● What is required: In your answer, repeat each line of the data exactly.

○ ○ ○ ○ ○ ○ ○

At the ML-r²SCAN level, Pd9Sc2V [P4/mmm, #123] shows a lowest-energy plasmon of 8.8 eV.
At the ML-r²SCAN level, As6LaMg4Sn4 [C2/m, #12] shows a lowest-energy plasmon of 14.9 eV.
At the ML-r²SCAN level, AgBaCaPtSr6 [Pm, #6] shows a lowest-energy plasmon of 5.4 eV.
According to ML-r²SCAN, Au3Co2MgNi3Ta3 [Fmm2, #42] has a lowest-energy plasmon of 14.5 eV.
At the ML-r²SCAN level, Rh2NbSi [P4/mmm] shows a lowest-energy plasmon of 19.9 eV.
At the ML-r²SCAN level, Mn2Pd [Cmcm] shows a lowest-energy plasmon of 10.3 eV.
At the ML-r²SCAN level, Ge2RhSr [Cmcm, #63] shows a lowest-energy plasmon of 14.3 eV.
At the ML-r²SCAN level, Au3NiZn [P21/m, #11] shows a lowest-energy plasmon of 13.5 eV.
According to ML-r²SCAN, Al3Ir2Sb [P4/mmm, #123] has a lowest-energy plasmon of 19.9 eV.
At the ML-r²SCAN level, Ca14Co9Ga7RhSr7 [P4/mmm, #123] shows a lowest-energy plasmon of 10.4 eV.
According to ML-r²SCAN, Ge3Zn3O [Pmc21] has a lowest-energy plasmon of 14.1 eV.
At the ML-r²SCAN level, Ga3PtSc2 [P21/m, #11] shows a lowest-energy plasmon of 14.6 eV.
At the ML-r²SCAN level, Ag4AsS5 [I4] shows a lowest-energy plasmon of 16.4 eV.
At the ML-r²SCAN level, Ba3Zn11 [Immm, #71] shows a lowest-energy plasmon of 10.1 eV.
According to ML-r²SCAN, Mn4Cu8SbAs3Se16 [Cmcm] has a lowest-energy plasmon of 18.2 eV.
At the ML-r²SCAN level, As4Ir3RuY2 [P2221, #17] shows a lowest-energy plasmon of 19.6 eV.
According to ML-r²SCAN, Al8In2Pd [Immm, #71] has a lowest-energy plasmon of 14.5 eV.
According to ML-r²SCAN, Al7La2Pd [P-4m2, #115] has a lowest-energy plasmon of 13.6 eV.
At the ML-r²SCAN level, Co8Cu [I4/mmm, #139] shows a lowest-energy plasmon of 11.6 eV.
At the ML-r²SCAN level, Ba10Ir9Mo15Pt6 [Immm, #71] shows a lowest-energy plasmon of 10.7 eV.
At the ML-r²SCAN level, Ca2Ni5Sn9Sr6 [Pnma, #62] shows a lowest-energy plasmon of 12.4 eV.
According to ML-r²SCAN, MoNb6 [Pmma, #51] has a lowest-energy plasmon of 10.6 eV.
At the ML-r²SCAN level, Er2Al2Sn [Immm] shows a lowest-energy plasmon of 14.1 eV.
At the ML-r²SCAN level, Co2La [P63/mmc, #194] shows a lowest-energy plasmon of 11.9 eV.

○ ○ ○ ○ ○ ○ ○

● Response to the exercise:
At the ML-r²SCAN level, Pd9Sc2V [P4/mmm, #123] shows a lowest-energy plasmon of 8.8 eV.
At the ML-r²SCAN level, As6LaMg4Sn4 [C2/m, #12] shows a lowest-energy plasmon of 14.9 eV.
At the ML-r²SCAN level, AgBaCaPtSr6 [Pm, #6] shows a lowest-energy plasmon of 5.4 eV.
According to ML-r²SCAN, Au3Co2MgNi3Ta3 [Fmm2, #42] has a lowest-energy plasmon of 14.5 eV.
At the ML-r²SCAN level, Rh2NbSi [P4/mmm] shows a lowest-energy plasmon of 19.9 eV.
At the ML-r²SCAN level, Mn2Pd [Cmcm] shows a lowest-energy plasmon of 10.3 eV.
At the ML-r²SCAN level, Ge2RhSr [Cmcm, #63] shows a lowest-energy plasmon of 14.3 eV.
At the ML-r²SCAN level, Au3NiZn [P21/m, #11] shows a lowest-energy plasmon of 13.5 eV.
According to ML-r²SCAN, Al3Ir2Sb [P4/mmm, #123] has a lowest-energy plasmon of 19.9 eV.
At the ML-r²SCAN level, Ca14Co9Ga7RhSr7 [P4/mmm, #123] shows a lowest-energy plasmon of 10.4 eV.
According to ML-r²SCAN, Ge3Zn3O [Pmc21] has a lowest-energy plasmon of 14.1 eV.
At the ML-r²SCAN level, Ga3PtSc2 [P21/m, #11] shows a lowest-energy plasmon of 14.6 eV.
At the ML-r²SCAN level, Ag4AsS5 [I4] shows a lowest-energy plasmon of 16.4 eV.
At the ML-r²SCAN level, Ba3Zn11 [Immm, #71] shows a lowest-energy plasmon of 10.1 eV.
According to ML-r²SCAN, Mn4Cu8SbAs3Se16 [Cmcm] has a lowest-energy plasmon of 18.2 eV.
At the ML-r²SCAN level, As4Ir3RuY2 [P2221, #17] shows a lowest-energy plasmon of 19.6 eV.
According to ML-r²SCAN, Al8In2Pd [Immm, #71] has a lowest-energy plasmon of 14.5 eV.
According to ML-r²SCAN, Al7La2Pd [P-4m2, #115] has a lowest-energy plasmon of 13.6 eV.
At the ML-r²SCAN level, Co8Cu [I4/mmm, #139] shows a lowest-energy plasmon of 11.6 eV.
At the ML-r²SCAN level, Ba10Ir9Mo15Pt6 [Immm, #71] shows a lowest-energy plasmon of 10.7 eV.
At the ML-r²SCAN level, Ca2Ni5Sn9Sr6 [Pnma, #62] shows a lowest-energy plasmon of 12.4 eV.
According to ML-r²SCAN, MoNb6 [Pmma, #51] has a lowest-energy plasmon of 10.6 eV.
At the ML-r²SCAN level, Er2Al2Sn [Immm] shows a lowest-energy plasmon of 14.1 eV.
At the ML-r²SCAN level, Co2La [P63/mmc, #194] shows a lowest-energy plasmon of 11.9 eV.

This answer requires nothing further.